- _Description of the task_:
Two lines mark the range in the entries below: the one holding "r²SCAN+rVV10 predicts that KNiPS4" and the one holding "r²SCAN+rVV10 predicts that RbI3". Set down those two and all lines between them, exactly.

- _Data for this task_:
[Start of Attachment]

DFT-r2SCAN predicts that SrMnPF in P4/nmm (temp. 600 K) has a lattice contribution to the thermal conductivity of 3.9 W m-1 K-1, a lattice thermal conductivity κ_pure of isotopically pure material of 3.9 W m-1 K-1, a lattice thermal conductivity at a grain size of 100 nm of 2.9 W m-1 K-1, a thermal diffusivity due to phonons of 1.8 mm²/s, an isochoric heat capacity per unit volume of 2.21 MJ/(m³ K) and a heat-capacity-weighted phonon–phonon linewidth in per cent of frequency of 2.7.
DFT-r2SCAN predicts that PdGaF6 in P-1 (temp. 600 K) has a lattice thermal conductivity κL in the a direction of 4.5 W m-1 K-1, a κL,b of 3.9 W m-1 K-1 and a LTC along the c-axis of 5.6 W m-1 K-1.
DFT-r2SCAN gives awaruite (FeNi3) (temp. 600 K) (remark: metallic, and in good metals electrons carry most of the heat; by PBEsol, their part is 370 W/(m K) at 300 K; the lattice part leaves out scattering by electrons, so may be too high) a lattice contribution to the thermal conductivity of 14 W m-1 K-1, a lattice thermal conductivity κ_pure of isotopically pure material of 15 W m-1 K-1, a lattice thermal conductivity at a grain size of 100 nm of 12 W m-1 K-1, a thermal diffusivity due to phonons of 3.7 mm²/s, an isochoric heat capacity per unit volume of 3.73 MJ/(m³ K) and a heat-capacity-weighted phonon–phonon linewidth in per cent of frequency of 1.2.
r²SCAN+rVV10 gives MgAl2Se4 in I-42m (temp. 300 K) a lattice contribution to the thermal conductivity of 12 W m-1 K-1, a lattice thermal conductivity κ_pure of isotopically pure material of 13 W m-1 K-1, a lattice thermal conductivity at a grain size of 100 nm of 6.8 W m-1 K-1, a thermal diffusivity due to phonons of 8.2 mm²/s, an isochoric heat capacity per unit volume of 1.50 MJ/(m³ K) and a heat-capacity-weighted phonon–phonon linewidth in per cent of frequency of 0.69.
r²SCAN+rVV10 gives Hf3Te2 in I4/mmm (at 600 K) (remark: metallic, and in good metals electrons carry most of the heat; by r2SCAN, their part is 12 W/(m K) at 300 K; the lattice part leaves out scattering by electrons, so may be too high) a lattice thermal conductivity κL in the a direction of 5.6 W m-1 K-1, a κL,b of 5.6 W m-1 K-1 and a LTC along the c-axis of 0.66 W m-1 K-1.
r²SCAN+rVV10 predicts that KNiPS4 in P4_2/mnm (temp. 300 K) has a lattice contribution to the thermal conductivity of 1.3 W m-1 K-1, a lattice thermal conductivity κ_pure of isotopically pure material of 1.3 W m-1 K-1, a lattice thermal conductivity at a grain size of 100 nm of 1.2 W m-1 K-1, a thermal diffusivity due to phonons of 0.91 mm²/s, an isochoric heat capacity per unit volume of 1.39 MJ/(m³ K) and a heat-capacity-weighted phonon–phonon linewidth in per cent of frequency of 4.7.
DFT-r2SCAN predicts that Au2Ga2Se3S in C2 (at 600 K) has a lattice thermal conductivity κL in the a direction of 0.50 W m-1 K-1, a κL,b of 0.50 W m-1 K-1 and a LTC along the c-axis of 0.33 W m-1 K-1.
r²SCAN+rVV10 predicts that BaSe2S in P-42_1m (temp. 300 K) has a lattice contribution to the thermal conductivity of 1.4 W m-1 K-1, a lattice thermal conductivity κ_pure of isotopically pure material of 1.4 W m-1 K-1, a lattice thermal conductivity at a grain size of 100 nm of 1.1 W m-1 K-1, a thermal diffusivity due to phonons of 0.95 mm²/s, an isochoric heat capacity per unit volume of 1.43 MJ/(m³ K) and a heat-capacity-weighted phonon–phonon linewidth in per cent of frequency of 3.0.
DFT-r2SCAN predicts that PdP2O7 in P2_1/c (temp. 300 K) has a lattice thermal conductivity κL in the a direction of 6.0 W m-1 K-1, a κL,b of 5.7 W m-1 K-1 and a LTC along the c-axis of 8.7 W m-1 K-1.
r²SCAN+rVV10 predicts that RbI3 in Pnma (temp. 300 K) has a lattice contribution to the thermal conductivity of 0.27 W m-1 K-1, a lattice thermal conductivity κ_pure of isotopically pure material of 0.27 W m-1 K-1, a lattice thermal conductivity at a grain size of 100 nm of 0.25 W m-1 K-1, a thermal diffusivity due to phonons of 0.28 mm²/s, an isochoric heat capacity per unit volume of 0.96 MJ/(m³ K) and a heat-capacity-weighted phonon–phonon linewidth in per cent of frequency of 6.4.
DFT-r2SCAN predicts that Ba3SrRhO6 in R-3c (temp. 300 K) has a lattice contribution to the thermal conductivity of 3.7 W m-1 K-1, a lattice thermal conductivity κ_pure of isotopically pure material of 3.7 W m-1 K-1, a lattice thermal conductivity at a grain size of 100 nm of 2.8 W m-1 K-1, a thermal diffusivity due to phonons of 1.7 mm²/s, an isochoric heat capacity per unit volume of 2.17 MJ/(m³ K) and a heat-capacity-weighted phonon–phonon linewidth in per cent of frequency of 2.6.
DFT-r2SCAN gives WRu3 in P-6m2 (temp. 600 K) (remark: metallic, and in good metals electrons carry most of the heat; by r2SCAN, their part is 40 W/(m K) at 300 K; the lattice part leaves out scattering by electrons, so may be too high) a lattice thermal conductivity κL in the a direction of 11 W m-1 K-1, a κL,b of 11 W m-1 K-1 and a LTC along the c-axis of 4.8 W m-1 K-1.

[End of Attachment]

- _Exercise answer_:
r²SCAN+rVV10 predicts that KNiPS4 in P4_2/mnm (temp. 300 K) has a lattice contribution to the thermal conductivity of 1.3 W m-1 K-1, a lattice thermal conductivity κ_pure of isotopically pure material of 1.3 W m-1 K-1, a lattice thermal conductivity at a grain size of 100 nm of 1.2 W m-1 K-1, a thermal diffusivity due to phonons of 0.91 mm²/s, an isochoric heat capacity per unit volume of 1.39 MJ/(m³ K) and a heat-capacity-weighted phonon–phonon linewidth in per cent of frequency of 4.7.
DFT-r2SCAN predicts that Au2Ga2Se3S in C2 (at 600 K) has a lattice thermal conductivity κL in the a direction of 0.50 W m-1 K-1, a κL,b of 0.50 W m-1 K-1 and a LTC along the c-axis of 0.33 W m-1 K-1.
r²SCAN+rVV10 predicts that BaSe2S in P-42_1m (temp. 300 K) has a lattice contribution to the thermal conductivity of 1.4 W m-1 K-1, a lattice thermal conductivity κ_pure of isotopically pure material of 1.4 W m-1 K-1, a lattice thermal conductivity at a grain size of 100 nm of 1.1 W m-1 K-1, a thermal diffusivity due to phonons of 0.95 mm²/s, an isochoric heat capacity per unit volume of 1.43 MJ/(m³ K) and a heat-capacity-weighted phonon–phonon linewidth in per cent of frequency of 3.0.
DFT-r2SCAN predicts that PdP2O7 in P2_1/c (temp. 300 K) has a lattice thermal conductivity κL in the a direction of 6.0 W m-1 K-1, a κL,b of 5.7 W m-1 K-1 and a LTC along the c-axis of 8.7 W m-1 K-1.
r²SCAN+rVV10 predicts that RbI3 in Pnma (temp. 300 K) has a lattice contribution to the thermal conductivity of 0.27 W m-1 K-1, a lattice thermal conductivity κ_pure of isotopically pure material of 0.27 W m-1 K-1, a lattice thermal conductivity at a grain size of 100 nm of 0.25 W m-1 K-1, a thermal diffusivity due to phonons of 0.28 mm²/s, an isochoric heat capacity per unit volume of 0.96 MJ/(m³ K) and a heat-capacity-weighted phonon–phonon linewidth in per cent of frequency of 6.4.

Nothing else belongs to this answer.